▶ _What this task involves_: What is needed is a copy of each line in the listing below that contains "terminated".

▶ _Source data_:

| crystal | space group | system | method | result |
|---|---|---|---|---|
| KZn2Bi2 | I4/mmm | - | G₀W₀@r2SCAN | inelastic lifetime τ of 2 eV electrons in the G0W0 approximation 14.6 fs; G0W0 electron inelastic mean free path at 2 eV 7.7 nm; G0W0 electron inelastic mean free path at 5 eV 1.8 nm; G0W0 hole lifetime at 2 eV 3.8 fs; G0W0 hole inelastic mean free path at 2 eV 2.0 nm |
| Cu3ZnGa3 | R3m | start: r²SCAN | G₀W₀@r2SCAN | inelastic lifetime τ of 2 eV electrons in the G0W0 approximation 15.4 fs; G0W0 electron inelastic mean free path at 2 eV 15.7 nm; G0W0 hole lifetime at 2 eV 14.3 fs; G0W0 hole inelastic mean free path at 2 eV 10.5 nm; G0W0 electron inelastic mean free path at 5 eV 4.0 nm |
| PtSi2 | P4/mmm | - | G₀W₀@r2SCAN | inelastic lifetime τ of 2 eV electrons in the G0W0 approximation 8.3 fs; G0W0 electron inelastic mean free path at 2 eV 8.3 nm; G0W0 electron inelastic mean free path at 5 eV 2.3 nm; G0W0 hole lifetime at 2 eV 14.6 fs; G0W0 hole inelastic mean free path at 2 eV 7.1 nm |
| ZnIn | R-3m | - | G₀W₀@r2SCAN | inelastic lifetime τ of 2 eV electrons in the G0W0 approximation 13.4 fs; G0W0 electron inelastic mean free path at 2 eV 20.5 nm; G0W0 electron inelastic mean free path at 5 eV 4.8 nm; G0W0 hole lifetime at 2 eV 13.9 fs; G0W0 hole inelastic mean free path at 2 eV 20.1 nm |
| CrB-type nickel monoboride | - | - | G₀W₀@r2SCAN | inelastic lifetime τ of 2 eV electrons in the G0W0 approximation 7.8 fs; G0W0 electron inelastic mean free path at 2 eV 3.6 nm; G0W0 electron inelastic mean free path at 5 eV 1.6 nm; G0W0 hole lifetime at 2 eV 8.9 fs; G0W0 hole inelastic mean free path at 2 eV 1.3 nm |
| Mg2NTe | P63/mmc | - | G₀W₀@r2SCAN | inelastic lifetime τ of 2 eV electrons in the G0W0 approximation 7.3 fs; G0W0 electron inelastic mean free path at 2 eV 5.4 nm; G0W0 electron inelastic mean free path at 5 eV 3.3 nm; G0W0 hole lifetime at 2 eV 18.6 fs; G0W0 hole inelastic mean free path at 2 eV 7.5 nm |
| Heusler LiAg2Sn | Fm-3m | - | G₀W₀@r2SCAN | inelastic lifetime τ of 2 eV electrons in the G0W0 approximation 29.4 fs; G0W0 electron inelastic mean free path at 2 eV 24.0 nm; G0W0 electron inelastic mean free path at 5 eV 4.1 nm; G0W0 hole lifetime at 2 eV 8.8 fs; G0W0 hole inelastic mean free path at 2 eV 8.0 nm |
| HfPo | P4/nmm | start: r²SCAN | G₀W₀@r2SCAN | inelastic lifetime τ of 2 eV electrons in the G0W0 approximation 3.4 fs; G0W0 electron inelastic mean free path at 2 eV 1.3 nm; G0W0 hole lifetime at 2 eV 5.1 fs; G0W0 hole inelastic mean free path at 2 eV 1.5 nm; G0W0 electron inelastic mean free path at 5 eV 0.8 nm |
| Cu3Ge (copper germanide) | I4/mmm | - | G₀W₀@r2SCAN | inelastic lifetime τ of 2 eV electrons in the G0W0 approximation 13.6 fs; G0W0 electron inelastic mean free path at 2 eV 16.0 nm; G0W0 electron inelastic mean free path at 5 eV 3.7 nm; G0W0 hole lifetime at 2 eV 21.1 fs; G0W0 hole inelastic mean free path at 2 eV 6.0 nm |
| Ga5Sb2 | R-3m | start: r²SCAN | G₀W₀@r2SCAN | inelastic lifetime τ of 2 eV electrons in the G0W0 approximation 8.6 fs; G0W0 electron inelastic mean free path at 2 eV 9.8 nm; G0W0 hole lifetime at 2 eV 6.2 fs; G0W0 hole inelastic mean free path at 2 eV 5.9 nm; G0W0 electron inelastic mean free path at 5 eV 3.0 nm |
| Sc3ZrN4 | Pm-3m | - | G₀W₀@r2SCAN | inelastic lifetime τ of 2 eV electrons in the G0W0 approximation 7.0 fs; G0W0 electron inelastic mean free path at 2 eV 5.6 nm; G0W0 electron inelastic mean free path at 5 eV 1.4 nm |
| PbSn2As2 | R-3m | - | G₀W₀@r2SCAN | inelastic lifetime τ of 2 eV electrons in the G0W0 approximation 11.9 fs; G0W0 electron inelastic mean free path at 2 eV 16.3 nm; G0W0 electron inelastic mean free path at 5 eV 2.3 nm; G0W0 hole lifetime at 2 eV 11.4 fs; G0W0 hole inelastic mean free path at 2 eV 9.3 nm |
| ordered AuCd0.75Zn0.25 | Pmma | start: r²SCAN | G₀W₀@r2SCAN | inelastic lifetime τ of 2 eV electrons in the G0W0 approximation 19.4 fs; G0W0 electron inelastic mean free path at 2 eV 21.8 nm; G0W0 hole lifetime at 2 eV 14.2 fs; G0W0 hole inelastic mean free path at 2 eV 16.4 nm; G0W0 electron inelastic mean free path at 5 eV 4.2 nm |
| MgSb2 | Immm | - | G₀W₀@r2SCAN | inelastic lifetime τ of 2 eV electrons in the G0W0 approximation 9.9 fs; G0W0 electron inelastic mean free path at 2 eV 8.5 nm; G0W0 electron inelastic mean free path at 5 eV 2.5 nm; G0W0 hole lifetime at 2 eV 7.2 fs; G0W0 hole inelastic mean free path at 2 eV 5.3 nm |
| Cu4CdSn | P-6m2 | - | G₀W₀@r2SCAN | inelastic lifetime τ of 2 eV electrons in the G0W0 approximation 20.0 fs; G0W0 electron inelastic mean free path at 2 eV 21.9 nm; G0W0 electron inelastic mean free path at 5 eV 4.0 nm; G0W0 hole lifetime at 2 eV 24.7 fs; G0W0 hole inelastic mean free path at 2 eV 12.3 nm |
| TiCu3 | Pmmn | start: r²SCAN | G₀W₀@r2SCAN | inelastic lifetime τ of 2 eV electrons in the G0W0 approximation 2.8 fs; G0W0 electron inelastic mean free path at 2 eV 0.8 nm; G0W0 hole lifetime at 2 eV 9.5 fs; G0W0 hole inelastic mean free path at 2 eV 2.0 nm; G0W0 electron inelastic mean free path at 5 eV 0.7 nm |
| NaBe2Bi2 | I4/mmm | start: r²SCAN | G₀W₀@r2SCAN | inelastic lifetime τ of 2 eV electrons in the G0W0 approximation 22.4 fs; G0W0 electron inelastic mean free path at 2 eV 15.4 nm; G0W0 hole lifetime at 2 eV 5.6 fs; G0W0 hole inelastic mean free path at 2 eV 3.7 nm; G0W0 electron inelastic mean free path at 5 eV 2.3 nm |
| Ti3Pt2AuO | Fd-3m | start: r²SCAN | G₀W₀@r2SCAN | inelastic lifetime τ of 2 eV electrons in the G0W0 approximation 2.3 fs; G0W0 electron inelastic mean free path at 2 eV 0.2 nm; G0W0 hole lifetime at 2 eV 7.4 fs; G0W0 hole inelastic mean free path at 2 eV 1.1 nm; G0W0 electron inelastic mean free path at 5 eV 0.3 nm |
| Po2Te | P-3m1 | - | G₀W₀@r2SCAN | inelastic lifetime τ of 2 eV electrons in the G0W0 approximation 4.8 fs; G0W0 electron inelastic mean free path at 2 eV 5.7 nm; G0W0 electron inelastic mean free path at 5 eV 6.0 nm; G0W0 hole lifetime at 2 eV 6.1 fs; G0W0 hole inelastic mean free path at 2 eV 8.5 nm |
| Sb3Te2 | R-3m | - | G₀W₀@r2SCAN | inelastic lifetime τ of 2 eV electrons in the G0W0 approximation 12.3 fs; G0W0 electron inelastic mean free path at 2 eV 12.5 nm; G0W0 electron inelastic mean free path at 5 eV 2.1 nm; G0W0 hole lifetime at 2 eV 5.6 fs; G0W0 hole inelastic mean free path at 2 eV 5.0 nm |
| Y3O2Cl | P63/mmc | start: r²SCAN | G₀W₀@r2SCAN | inelastic lifetime τ of 2 eV electrons in the G0W0 approximation 5.0 fs; G0W0 electron inelastic mean free path at 2 eV 1.7 nm; G0W0 hole lifetime at 2 eV 1.9 fs; G0W0 hole inelastic mean free path at 2 eV 0.6 nm; G0W0 electron inelastic mean free path at 5 eV 0.4 nm |
| ScTiB4 | P6/mmm | - | G₀W₀@r2SCAN | inelastic lifetime τ of 2 eV electrons in the G0W0 approximation 10.8 fs; G0W0 electron inelastic mean free path at 2 eV 5.7 nm; G0W0 electron inelastic mean free path at 5 eV 0.8 nm; G0W0 hole lifetime at 2 eV 11.8 fs; G0W0 hole inelastic mean free path at 2 eV 4.8 nm |
| IrTe2 (iridium ditelluride) | P-3m1 | - | G₀W₀@r2SCAN | inelastic lifetime τ of 2 eV electrons in the G0W0 approximation 14.1 fs; G0W0 electron inelastic mean free path at 2 eV 7.6 nm; G0W0 electron inelastic mean free path at 5 eV 2.2 nm; G0W0 hole lifetime at 2 eV 3.6 fs; G0W0 hole inelastic mean free path at 2 eV 1.1 nm |
| TlBi | P4/mmm | - | G₀W₀@r2SCAN | inelastic lifetime τ of 2 eV electrons in the G0W0 approximation 11.9 fs; G0W0 electron inelastic mean free path at 2 eV 12.6 nm; G0W0 electron inelastic mean free path at 5 eV 2.1 nm; G0W0 hole lifetime at 2 eV 4.9 fs; G0W0 hole inelastic mean free path at 2 eV 4.5 nm |
| GaAl2C | R-3m | - | G₀W₀@r2SCAN | inelastic lifetime τ of 2 eV electrons in the G0W0 approximation 16.0 fs; G0W0 electron inelastic mean free path at 2 eV 17.1 nm; G0W0 electron inelastic mean free path at 5 eV 3.1 nm; G0W0 hole lifetime at 2 eV 11.1 fs; G0W0 hole inelastic mean free path at 2 eV 7.8 nm |
| Bi4S5 | I4/m | start: r²SCAN | G₀W₀@r2SCAN | inelastic lifetime τ of 2 eV electrons in the G0W0 approximation 3.7 fs; G0W0 electron inelastic mean free path at 2 eV 2.6 nm; G0W0 hole lifetime at 2 eV 25.0 fs; G0W0 hole inelastic mean free path at 2 eV 6.0 nm; G0W0 electron inelastic mean free path at 5 eV 1.5 nm |
| AgHg3 | Pm-3m | - | G₀W₀@r2SCAN | inelastic lifetime τ of 2 eV electrons in the G0W0 approximation 12.0 fs; G0W0 electron inelastic mean free path at 2 eV 16.3 nm; G0W0 electron inelastic mean free path at 5 eV 3.9 nm; G0W0 hole lifetime at 2 eV 9.3 fs; G0W0 hole inelastic mean free path at 2 eV 9.4 nm |
| CdI2-type zirconium ditelluride | - | - | G₀W₀@r2SCAN | inelastic lifetime τ of 2 eV electrons in the G0W0 approximation 3.4 fs; G0W0 electron inelastic mean free path at 2 eV 0.8 nm; G0W0 electron inelastic mean free path at 5 eV 1.3 nm; G0W0 hole lifetime at 2 eV 6.1 fs; G0W0 hole inelastic mean free path at 2 eV 2.6 nm |
| ordered CuIn1.5Al0.5 | P4/mmm | - | G₀W₀@r2SCAN | inelastic lifetime τ of 2 eV electrons in the G0W0 approximation 13.1 fs; G0W0 electron inelastic mean free path at 2 eV 17.6 nm; G0W0 electron inelastic mean free path at 5 eV 3.6 nm; G0W0 hole lifetime at 2 eV 14.4 fs; G0W0 hole inelastic mean free path at 2 eV 13.6 nm |
| Pb3As2 | R-3m | - | G₀W₀@r2SCAN | inelastic lifetime τ of 2 eV electrons in the G0W0 approximation 11.4 fs; G0W0 electron inelastic mean free path at 2 eV 13.6 nm; G0W0 electron inelastic mean free path at 5 eV 2.1 nm; G0W0 hole lifetime at 2 eV 13.7 fs; G0W0 hole inelastic mean free path at 2 eV 9.7 nm |
| eta-AuSn4 | Ccce | - | G₀W₀@r2SCAN | inelastic lifetime τ of 2 eV electrons in the G0W0 approximation 13.1 fs; G0W0 electron inelastic mean free path at 2 eV 10.5 nm; G0W0 electron inelastic mean free path at 5 eV 1.7 nm; G0W0 hole lifetime at 2 eV 9.5 fs; G0W0 hole inelastic mean free path at 2 eV 8.1 nm |
| Ca2YCu | Cmcm | start: r²SCAN | G₀W₀@r2SCAN | inelastic lifetime τ of 2 eV electrons in the G0W0 approximation 2.7 fs; G0W0 electron inelastic mean free path at 2 eV 0.8 nm; G0W0 hole lifetime at 2 eV 2.3 fs; G0W0 hole inelastic mean free path at 2 eV 1.1 nm; G0W0 electron inelastic mean free path at 5 eV 0.2 nm |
DFT results

HSE06 gives an O atom (bonded to 3 Al at 1.79 to 2.19 Å and 1 Hf at 2.34 Å; 2.4 Å from the defect's centre; 1.5 Å into the amorphous Al2O3 from the interface) at an O vacancy (charge +2; 0.3 Å into the amorphous Al2O3 from the interface) in a stack of amorphous HfO2 on an amorphous Al2O3 substrate (remark: one small model of the interface; includes a wider rearrangement of the stack; atoms move off their sites; the defect has rebonded away from its first site) a ground-state intrinsic atomic orbital (IAO) charge on the oxygen atom of -0.88 e.

HSE06 gives an O atom (bonded to 1 H at 0.98 Å and 2 Al at 1.82 to 1.91 Å; bonded to the added H; 1.8 Å into the amorphous Al2O3 from the interface) at an O vacancy with added 2 H (charge +4; 1.6 Å into the amorphous Al2O3 from the interface) in a stack of amorphous Al2O3 on an amorphous InGaZn4O7 substrate (remark: one small model of the interface; includes a wider rearrangement of the stack; atoms move off their sites; the passivant doesn't stay bonded at the defect) a ground-state intrinsic atomic orbital (IAO) charge on the oxygen atom of -0.78 e.

HSE06 predicts that an O atom (bonded to 2 Hf at 2.04 to 2.05 Å and 1 La at 2.29 Å; bonded to the added La; 2.0 Å into the monoclinic HfO2 from the interface) at an O vacancy with 2 La in place of 2 Hf beside it (charge -1; spin moment 1 μB; 0.9 Å into the monoclinic HfO2 from the interface) in a stack of monoclinic HfO2(001)/amorphous SiO2 stack (remark: one small model of the interface; includes a wider rearrangement of the stack) has a ground-state intrinsic atomic orbital (IAO) charge on the oxygen atom of -0.72 e.

HSE06 predicts that an O atom (bonded to 2 Si at 1.62 Å with an angle of 152°; 3.3 Å from the defect's centre; 1.0 Å into the amorphous SiO2 from the Si/SiO2 interface at the channel's upper face) at a Si dangling bond (backed by three Si) (charge +1; 1.0 Å into the Si from the Si/SiO2 interface at the channel's upper face) in a stack of HfO2/SiO2/Si(001) stack with Al doping in the dielectric (remark: one small model of the interface) has a ground-state intrinsic atomic orbital (IAO) charge on the oxygen atom of -0.89 e.

HSE06 on HSE06+D3(BJ) geometries predicts that an O atom (bonded to 3 Al at 1.84 to 1.88 Å; 6.1 Å into the amorphous Al2O3 from the interface) in a stack of a-Al2O3 on SnO(001) (remark: one small model of the interface) has a ground-state intrinsic atomic orbital (IAO) charge on the oxygen atom of -0.88 e.

HSE06 predicts that an O atom (bonded to 2 Si at 1.63 to 1.64 Å with an angle of 138°; 3.2 Å from the defect's centre; 0.1 Å into the Si from the interface) at a Si dangling bond (backed by three Si, a centre of the Pb family) (charge 0; spin moment 1 μB; 1.3 Å into the Si from the interface) in a stack of structural model 4 of SiO2 on (001)-oriented Si (remark: one small model of the interface) has a ground-state intrinsic atomic orbital (IAO) charge on the oxygen atom of -0.89 e.

HSE06 gives an O atom (bonded to 2 Zr at 2.05 to 2.37 Å and 2 Hf at 2.17 to 2.30 Å; 5.6 Å into the amorphous Hf0.5Zr0.5O2 from the interface) in a stack of amorphous Hf0.5Zr0.5O2 on an amorphous SiO2 substrate (remark: one small model of the interface) a ground-state intrinsic atomic orbital (IAO) charge on the oxygen atom of -0.79 e.

HSE06 gives an O atom (bonded to 3 Al at 1.79 to 1.85 Å; 4.1 Å into the amorphous Al2O3 from the interface) in a stack of Al2O3 on arsenic-terminated (001) In0.5Ga0.5As (remark: one small model of the interface; the alloy is an ordered stand-in) a ground-state intrinsic atomic orbital (IAO) charge on the oxygen atom of -0.91 e.

HSE06 predicts that an O atom (bonded to 4 Hf at 2.11 to 2.33 Å; 6.0 Å into the amorphous HfO2 from the interface) in a stack of amorphous HfO2 on an amorphous InGa3Zn2O8 substrate (remark: one small model of the interface) has a ground-state intrinsic atomic orbital (IAO) charge on the oxygen atom of -0.80 e.

HSE06 on HSE06+D3(BJ) geometries gives an O atom (bonded to 2 Al at 1.71 to 1.75 Å with an angle of 133°; 6.0 Å into the amorphous Al2O3 from the interface) in a stack of a-Al2O3 on monolayer WSe2 (remark: one small model of the interface) a ground-state intrinsic atomic orbital (IAO) charge on the oxygen atom of -0.94 e.

HSE06 predicts that an O atom (bonded to 1 Zn at 1.95 Å and 2 In at 2.02 to 2.08 Å; 1.0 Å into the amorphous In3GaZn2O8 from the interface) in a stack of amorphous Al2O3 on an amorphous In3GaZn2O8 substrate (remark: one small model of the interface) has a ground-state intrinsic atomic orbital (IAO) charge on the oxygen atom of -0.98 e.

HSE06 gives an O atom (bonded to 1 Zn at 1.93 Å and 3 In at 2.15 to 2.21 Å; 2.5 Å from the defect's centre; 3.1 Å into the amorphous InGaZnO4 from the interface) at an O vacancy with added NH (charge 0; 1.2 Å into the amorphous InGaZnO4 from the interface) in a stack of amorphous Al2O3 on an amorphous InGaZnO4 substrate (remark: one small model of the interface) a ground-state intrinsic atomic orbital (IAO) charge on the oxygen atom of -0.97 e.

HSE06 gives an O atom (bonded to 1 Ga at 1.85 Å and 2 Hf at 2.00 to 2.15 Å; 0.4 Å into the amorphous HfO2 from the interface) in a stack of amorphous HfO2 on an amorphous In3GaZn2O8 substrate (remark: one small model of the interface) a ground-state intrinsic atomic orbital (IAO) charge on the oxygen atom of -0.76 e.

HSE06 predicts that an O atom (bonded to 1 Si at 1.66 Å and 2 Ga at 1.97 to 2.29 Å; 1.1 Å into the β-Ga2O3 from the interface) in a stack of amorphous SiO2 on β-Ga2O3(-201) (remark: one small model of the interface) has a ground-state intrinsic atomic orbital (IAO) charge on the oxygen atom of -0.84 e.

HSE06 gives an O atom (bonded to 3 Al at 1.76 to 1.85 Å; 5.2 Å into the amorphous Al2O3 from the interface at the Ga face (0001) of GaN) in a stack of GaN(0001)–Al2O3 interface structure (remark: one small model of the interface; the glass has partly ordered) a ground-state intrinsic atomic orbital (IAO) charge on the oxygen atom of -0.89 e.

HSE06 on HSE06+D3(BJ) geometries gives an O atom (bonded to 4 Hf at 2.11 to 2.43 Å; 3.1 Å into the amorphous HfO2 from the interface) in a stack of amorphous HfO2 on monolayer WS2 (remark: one small model of the interface) a ground-state intrinsic atomic orbital (IAO) charge on the oxygen atom of -0.81 e.

HSE06 gives an O atom (bonded to 2 Si at 1.63 Å with an angle of 128°; 5.2 Å into the amorphous SiO2 from the interface at the Si face (0001) of 4H-SiC) in a stack of SiO2 on the polar faces of 4H-SiC (model 2) (remark: one small model of the interface) a ground-state intrinsic atomic orbital (IAO) charge on the oxygen atom of -0.91 e.

HSE06 predicts that an O atom (bonded to 3 Hf at 2.04 to 2.16 Å; 5.2 Å into the amorphous HfO2 from the interface at the N face (000-1) of GaN) in a stack of GaN(0001)–HfO2 interface structure (remark: one small model of the interface) has a ground-state intrinsic atomic orbital (IAO) charge on the oxygen atom of -0.77 e.

HSE06 gives an O atom (bonded to 1 C at 1.42 Å and 1 Al at 1.69 Å with an angle of 164°; 0.5 Å into the amorphous Al2O3 from the interface at the C face (000-1) of 4H-SiC) in a stack of 4H-SiC(0001)/Al2O3 interface structure (remark: one small model of the interface) a ground-state intrinsic atomic orbital (IAO) charge on the oxygen atom of -0.68 e.

HSE06 on HSE06+D3(BJ) geometries gives an O atom (bonded to 4 Hf at 2.05 to 2.82 Å; 6.6 Å into the amorphous HfO2 from the interface) in a stack of a-HfO2 on monolayer WSe2 (remark: one small model of the interface) a ground-state intrinsic atomic orbital (IAO) charge on the oxygen atom of -0.80 e.

HSE06 predicts that an O atom (bonded to 3 Hf at 2.08 to 2.10 Å; 5.4 Å into the amorphous HfO2 from the interface) in a stack of amorphous HfO2 on an amorphous InGaZn4O7 substrate (remark: one small model of the interface) has a ground-state intrinsic atomic orbital (IAO) charge on the oxygen atom of -0.78 e.

HSE06 gives an O atom (bonded to 4 Al at 1.80 to 2.25 Å; 4.6 Å from the defect's centre; 1.3 Å into the amorphous Al2O3 from the interface) at an O vacancy (charge 0; 0.5 Å into the amorphous SiO2 from the interface) in a stack of amorphous Al2O3 on amorphous SiO2 (remark: one small model of the interface) a ground-state intrinsic atomic orbital (IAO) charge on the oxygen atom of -0.88 e.

HSE06 predicts that an O atom (bonded to 2 Al at 1.87 to 1.93 Å, 1 Zr at 2.20 Å and 1 Hf at 2.22 Å; 0.4 Å into the orthorhombic Hf0.5Zr0.5O2 from the interface) in a stack of layer of (100)-oriented o-Hf0.5Zr0.5O2 with an amorphous Al2O3 underlayer (remark: one small model of the interface; the alloy is an ordered stand-in) has a ground-state intrinsic atomic orbital (IAO) charge on the oxygen atom of -0.84 e.

HSE06 gives an O atom (bonded to 1 Ga at 1.88 Å, 1 Zn at 1.99 Å and 1 In at 2.17 Å; 4.3 Å into the amorphous InGa3Zn2O8 from the interface) in a stack of amorphous Al2O3 on an amorphous InGa3Zn2O8 substrate (remark: one small model of the interface) a ground-state intrinsic atomic orbital (IAO) charge on the oxygen atom of -0.96 e.

HSE06 gives an O atom (bonded to 2 Ge at 1.76 Å with an angle of 137°; 0.4 Å into the Ge from the interface) in a stack of SiO2/Ge(001) (remark: one small model of the interface) a ground-state intrinsic atomic orbital (IAO) charge on the oxygen atom of -0.81 e.

HSE06 gives an O atom (bonded to 3 Hf at 2.11 to 2.38 Å and 1 In at 2.14 Å; 1.5 Å into the amorphous HfO2 from the interface) in a stack of HfO2 on indium-terminated (001) InP (remark: one small model of the interface) a ground-state intrinsic atomic orbital (IAO) charge on the oxygen atom of -0.79 e.

HSE06 predicts that an O atom (bonded to 1 Ge at 1.76 Å and 3 Hf at 2.21 to 2.60 Å; 0.9 Å into the amorphous HfO2 from the interface) in a stack of HfO2/Ge(001) (remark: one small model of the interface) has a ground-state intrinsic atomic orbital (IAO) charge on the oxygen atom of -0.79 e.

HSE06 gives an O atom (bonded to 2 Si at 1.64 to 1.68 Å with an angle of 143°; 5.7 Å from the defect's centre; 0.1 Å into the Si0.75Ge0.25 from the Si0.75Ge0.25/SiO2 interface at the channel's upper face) at interstitial H (charge -1; 1.4 Å into the amorphous SiO2 from the Si0.75Ge0.25/SiO2 interface at the channel's upper face) in a stack of HfO2/SiO2 bilayer on (001)-oriented Si0.75Ge0.25 epitaxially strained to the Si lattice (remark: one small model of the interface; the alloy is an ordered stand-in) a ground-state intrinsic atomic orbital (IAO) charge on the oxygen atom of -0.89 e.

▶ _Answer space_:
HSE06 gives an O atom (bonded to 3 Al at 1.79 to 1.85 Å; 4.1 Å into the amorphous Al2O3 from the interface) in a stack of Al2O3 on arsenic-terminated (001) In0.5Ga0.5As (remark: one small model of the interface; the alloy is an ordered stand-in) a ground-state intrinsic atomic orbital (IAO) charge on the oxygen atom of -0.91 e.
HSE06 gives an O atom (bonded to 3 Hf at 2.11 to 2.38 Å and 1 In at 2.14 Å; 1.5 Å into the amorphous HfO2 from the interface) in a stack of HfO2 on indium-terminated (001) InP (remark: one small model of the interface) a ground-state intrinsic atomic orbital (IAO) charge on the oxygen atom of -0.79 e.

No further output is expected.